**Problem description:** Your task is to print each record exactly as it reads.

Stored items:
^^^^^^^^^^^^^^^^

{"formula": "Mg9V3Co2W2O20", "sg": "Ima2", "xc": "ML-hybrid DFT (HSE06)", "estimated E_gap [eV]": 1.4}
{"formula": "PtSeO", "sg": "R-3m", "xc": "ML-hybrid DFT (HSE06)", "estimated E_gap [eV]": 1.2}
{"formula": "AgTi4Te8", "sg": "R-3m", "xc": "ML-hybrid DFT (HSE06)", "estimated E_gap [eV]": 0.0}
{"formula": "NaHF2", "sg": "R-3m", "xc": "ML-DD-RSH-CAM with spin-orbit coupling", "estimated E_gap [eV]": 11.3}
{"formula": "Nb3SnTe7MoSe4", "sg": "R3m", "xc": "ML-hybrid DFT (HSE06)", "estimated E_gap [eV]": 0.0}
{"formula": "Y7Zr8VN16", "sg": "Cmcm", "xc": "ML-hybrid DFT (HSE06)", "estimated E_gap [eV]": 0.0}
{"formula": "Bi4TiGe2O12", "sg": "C2/m", "xc": "ML-hybrid DFT (HSE06)", "estimated E_gap [eV]": 3.5}
{"formula": "HgZr(AsO4)2", "sg": "P1", "xc": "ML-GW (G0W0@r²SCAN)", "estimated E_gap [eV]": 5.1}
{"formula": "Sn2Ni2O7", "sg": "Fd-3m", "xc": "ML-hybrid DFT (HSE06)", "estimated E_gap [eV]": 0.0}
{"formula": "Y4N2Se2S", "sg": "C2/m", "xc": "ML-hybrid DFT (HSE06)", "estimated E_gap [eV]": 2.1}
{"formula": "RbSnS4", "sg": "P21/c", "xc": "an ML model of an optimally tuned hybrid with spin-orbit coupling", "estimated E_gap [eV]": 3.1}
{"formula": "Al15Ge16O45(BO3)", "sg": "P3", "xc": "ML-hybrid DFT (HSE06)", "estimated E_gap [eV]": 4.9}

^^^^^^^^^^^^^^^^

**Answer for the task:**
{"formula": "Mg9V3Co2W2O20", "sg": "Ima2", "xc": "ML-hybrid DFT (HSE06)", "estimated E_gap [eV]": 1.4}
{"formula": "PtSeO", "sg": "R-3m", "xc": "ML-hybrid DFT (HSE06)", "estimated E_gap [eV]": 1.2}
{"formula": "AgTi4Te8", "sg": "R-3m", "xc": "ML-hybrid DFT (HSE06)", "estimated E_gap [eV]": 0.0}
{"formula": "NaHF2", "sg": "R-3m", "xc": "ML-DD-RSH-CAM with spin-orbit coupling", "estimated E_gap [eV]": 11.3}
{"formula": "Nb3SnTe7MoSe4", "sg": "R3m", "xc": "ML-hybrid DFT (HSE06)", "estimated E_gap [eV]": 0.0}
{"formula": "Y7Zr8VN16", "sg": "Cmcm", "xc": "ML-hybrid DFT (HSE06)", "estimated E_gap [eV]": 0.0}
{"formula": "Bi4TiGe2O12", "sg": "C2/m", "xc": "ML-hybrid DFT (HSE06)", "estimated E_gap [eV]": 3.5}
{"formula": "HgZr(AsO4)2", "sg": "P1", "xc": "ML-GW (G0W0@r²SCAN)", "estimated E_gap [eV]": 5.1}
{"formula": "Sn2Ni2O7", "sg": "Fd-3m", "xc": "ML-hybrid DFT (HSE06)", "estimated E_gap [eV]": 0.0}
{"formula": "Y4N2Se2S", "sg": "C2/m", "xc": "ML-hybrid DFT (HSE06)", "estimated E_gap [eV]": 2.1}
{"formula": "RbSnS4", "sg": "P21/c", "xc": "an ML model of an optimally tuned hybrid with spin-orbit coupling", "estimated E_gap [eV]": 3.1}
{"formula": "Al15Ge16O45(BO3)", "sg": "P3", "xc": "ML-hybrid DFT (HSE06)", "estimated E_gap [eV]": 4.9}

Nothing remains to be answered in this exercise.